WHAT TO WORK ON => Below is a listing. Copy each line of it that holds the word "sites".

DATASET EXCERPT =>
*** Begin section ***

First-principles data

[r2SCAN+rVV10] antipolar orthorhombic (Pbca) ZrO2 with Mg on 3.12% of the cation sites and compensating vacancies on 1.56% of the O sites, clamped to the polar phase's (111) plane at 0% biaxial strain, in its own lowest orientation, one quasi-random Zr31MgO63 cell: effective coordination number of Mg = 5.9, mean bond length of Mg = 2.136 Å, effective coordination number of Zr = 6.7, mean bond length of Zr = 2.148 Å, effective coordination number of O = 3.4, mean bond length of O = 2.147 Å
[r2SCAN+rVV10] monoclinic HfO2, space group P21/c, doped with magnesium (6.25% of cation sites) and containing 3.12% compensating oxygen vacancies, Hf30Mg2O62 SQS supercell, one configuration, matched to the polar phase's (001) plane at 0% biaxial strain, own lowest-energy orientation: effective coordination number of Mg = 5.7, mean bond length of Mg = 2.101 Å, effective coordination number of Hf = 6.6, mean bond length of Hf = 2.118 Å, effective coordination number of O = 3.4, mean bond length of O = 2.118 Å
[r2SCAN+rVV10] t-phase HfO2 (P42/nmc) with 3.12% Mg (cation-site basis) and 1.56% compensating O vacancies (O-site basis), Hf31MgO63 SQS supercell, one configuration, matched to the polar phase's (001) plane at 0% biaxial strain, own lowest-energy orientation (remark: the tetragonal cell is distorted, and is tetragonal only on average; the atoms moved further after the cell was relaxed, which leaves some stress): effective coordination number of Mg = 4.9, mean bond length of Mg = 2.067 Å, effective coordination number of Hf = 6.5, mean bond length of Hf = 2.125 Å, effective coordination number of O = 3.3, mean bond length of O = 2.125 Å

*** End section ***

OUTPUT =>
[r2SCAN+rVV10] antipolar orthorhombic (Pbca) ZrO2 with Mg on 3.12% of the cation sites and compensating vacancies on 1.56% of the O sites, clamped to the polar phase's (111) plane at 0% biaxial strain, in its own lowest orientation, one quasi-random Zr31MgO63 cell: effective coordination number of Mg = 5.9, mean bond length of Mg = 2.136 Å, effective coordination number of Zr = 6.7, mean bond length of Zr = 2.148 Å, effective coordination number of O = 3.4, mean bond length of O = 2.147 Å
[r2SCAN+rVV10] monoclinic HfO2, space group P21/c, doped with magnesium (6.25% of cation sites) and containing 3.12% compensating oxygen vacancies, Hf30Mg2O62 SQS supercell, one configuration, matched to the polar phase's (001) plane at 0% biaxial strain, own lowest-energy orientation: effective coordination number of Mg = 5.7, mean bond length of Mg = 2.101 Å, effective coordination number of Hf = 6.6, mean bond length of Hf = 2.118 Å, effective coordination number of O = 3.4, mean bond length of O = 2.118 Å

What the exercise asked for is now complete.